Output the complete listing. Match it exactly.
═══
## Mg4NbPN6 (Cm), on the lattice of Mg4AsPN6
r2SCAN meta-GGA results
ε(0): 9

## Na2PbHgCl6 (R3), under uniaxial strain of -0.75% in the [1-100] direction
DFT (PBEsol) results
remark: without LO-TO splitting
maximum zone-center phonon frequency (no LO-TO splitting): 239 1/cm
═══
[Your solution]
## Mg4NbPN6 (Cm), on the lattice of Mg4AsPN6
r2SCAN meta-GGA results
ε(0): 9

## Na2PbHgCl6 (R3), under uniaxial strain of -0.75% in the [1-100] direction
DFT (PBEsol) results
remark: without LO-TO splitting
maximum zone-center phonon frequency (no LO-TO splitting): 239 1/cm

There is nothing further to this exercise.